*Work to complete*: For the material below, output exactly the span from the line with "Sn3HfO8 (P2/m) |" to the line with "ordered W0.75Mo0.25S0.75Se1.25 (P3m1)", including both, and nothing besides.

*Data for this task*:

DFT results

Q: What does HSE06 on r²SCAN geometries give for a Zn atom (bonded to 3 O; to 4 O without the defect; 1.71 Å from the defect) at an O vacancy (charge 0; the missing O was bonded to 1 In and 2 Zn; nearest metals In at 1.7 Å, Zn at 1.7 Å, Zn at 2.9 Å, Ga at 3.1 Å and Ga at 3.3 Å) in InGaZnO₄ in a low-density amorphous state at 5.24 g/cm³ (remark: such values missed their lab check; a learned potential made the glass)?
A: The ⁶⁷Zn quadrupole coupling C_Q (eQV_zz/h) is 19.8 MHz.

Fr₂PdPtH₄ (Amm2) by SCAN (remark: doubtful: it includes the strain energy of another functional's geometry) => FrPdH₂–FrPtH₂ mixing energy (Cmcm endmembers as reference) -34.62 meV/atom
--
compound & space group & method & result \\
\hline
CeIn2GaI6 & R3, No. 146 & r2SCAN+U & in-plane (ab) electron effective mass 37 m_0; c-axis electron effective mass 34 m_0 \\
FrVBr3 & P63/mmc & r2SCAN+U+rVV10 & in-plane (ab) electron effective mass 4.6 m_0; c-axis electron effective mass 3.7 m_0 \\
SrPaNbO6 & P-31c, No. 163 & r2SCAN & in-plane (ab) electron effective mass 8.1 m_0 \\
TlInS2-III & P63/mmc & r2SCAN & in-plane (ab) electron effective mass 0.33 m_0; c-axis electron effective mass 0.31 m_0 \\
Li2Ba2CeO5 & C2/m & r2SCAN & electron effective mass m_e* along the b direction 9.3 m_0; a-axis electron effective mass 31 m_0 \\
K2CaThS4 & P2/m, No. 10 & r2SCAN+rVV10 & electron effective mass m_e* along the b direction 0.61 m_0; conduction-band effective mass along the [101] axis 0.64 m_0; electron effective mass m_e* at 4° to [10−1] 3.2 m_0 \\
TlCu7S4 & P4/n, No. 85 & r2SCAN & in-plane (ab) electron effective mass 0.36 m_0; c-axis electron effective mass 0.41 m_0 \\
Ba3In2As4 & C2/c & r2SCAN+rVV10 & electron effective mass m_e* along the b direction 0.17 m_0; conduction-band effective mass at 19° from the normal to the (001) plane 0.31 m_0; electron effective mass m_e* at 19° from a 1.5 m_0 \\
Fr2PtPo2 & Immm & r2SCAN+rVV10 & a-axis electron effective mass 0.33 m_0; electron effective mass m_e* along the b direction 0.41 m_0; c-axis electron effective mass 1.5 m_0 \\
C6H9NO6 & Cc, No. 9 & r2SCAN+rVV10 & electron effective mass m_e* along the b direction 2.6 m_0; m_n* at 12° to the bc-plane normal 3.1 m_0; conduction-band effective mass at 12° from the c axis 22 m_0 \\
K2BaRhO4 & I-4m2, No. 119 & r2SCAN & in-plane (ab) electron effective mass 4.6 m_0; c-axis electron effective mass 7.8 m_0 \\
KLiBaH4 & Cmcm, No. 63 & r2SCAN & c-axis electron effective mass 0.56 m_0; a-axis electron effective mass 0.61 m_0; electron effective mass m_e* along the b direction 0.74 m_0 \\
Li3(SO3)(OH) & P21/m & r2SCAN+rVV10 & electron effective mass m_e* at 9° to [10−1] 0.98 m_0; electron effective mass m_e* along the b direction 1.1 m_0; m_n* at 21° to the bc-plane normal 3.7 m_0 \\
...
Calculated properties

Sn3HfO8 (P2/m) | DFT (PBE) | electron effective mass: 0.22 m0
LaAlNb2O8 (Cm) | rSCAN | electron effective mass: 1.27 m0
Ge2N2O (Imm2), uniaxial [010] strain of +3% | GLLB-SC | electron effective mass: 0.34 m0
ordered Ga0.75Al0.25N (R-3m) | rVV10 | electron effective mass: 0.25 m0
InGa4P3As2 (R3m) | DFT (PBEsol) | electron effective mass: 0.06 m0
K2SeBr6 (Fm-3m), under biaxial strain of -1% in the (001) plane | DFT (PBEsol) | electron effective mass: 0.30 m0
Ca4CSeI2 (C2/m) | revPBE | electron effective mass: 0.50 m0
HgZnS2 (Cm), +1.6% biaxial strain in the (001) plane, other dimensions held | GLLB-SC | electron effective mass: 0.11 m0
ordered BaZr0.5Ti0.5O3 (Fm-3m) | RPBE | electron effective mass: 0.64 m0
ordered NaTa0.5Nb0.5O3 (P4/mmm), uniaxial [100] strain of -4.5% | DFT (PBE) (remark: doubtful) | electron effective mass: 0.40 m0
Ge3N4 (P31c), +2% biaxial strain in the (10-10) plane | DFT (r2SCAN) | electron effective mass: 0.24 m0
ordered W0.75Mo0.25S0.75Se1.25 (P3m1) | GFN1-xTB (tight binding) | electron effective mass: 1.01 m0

*Written response*:
Sn3HfO8 (P2/m) | DFT (PBE) | electron effective mass: 0.22 m0
LaAlNb2O8 (Cm) | rSCAN | electron effective mass: 1.27 m0
Ge2N2O (Imm2), uniaxial [010] strain of +3% | GLLB-SC | electron effective mass: 0.34 m0
ordered Ga0.75Al0.25N (R-3m) | rVV10 | electron effective mass: 0.25 m0
InGa4P3As2 (R3m) | DFT (PBEsol) | electron effective mass: 0.06 m0
K2SeBr6 (Fm-3m), under biaxial strain of -1% in the (001) plane | DFT (PBEsol) | electron effective mass: 0.30 m0
Ca4CSeI2 (C2/m) | revPBE | electron effective mass: 0.50 m0
HgZnS2 (Cm), +1.6% biaxial strain in the (001) plane, other dimensions held | GLLB-SC | electron effective mass: 0.11 m0
ordered BaZr0.5Ti0.5O3 (Fm-3m) | RPBE | electron effective mass: 0.64 m0
ordered NaTa0.5Nb0.5O3 (P4/mmm), uniaxial [100] strain of -4.5% | DFT (PBE) (remark: doubtful) | electron effective mass: 0.40 m0
Ge3N4 (P31c), +2% biaxial strain in the (10-10) plane | DFT (r2SCAN) | electron effective mass: 0.24 m0
ordered W0.75Mo0.25S0.75Se1.25 (P3m1) | GFN1-xTB (tight binding) | electron effective mass: 1.01 m0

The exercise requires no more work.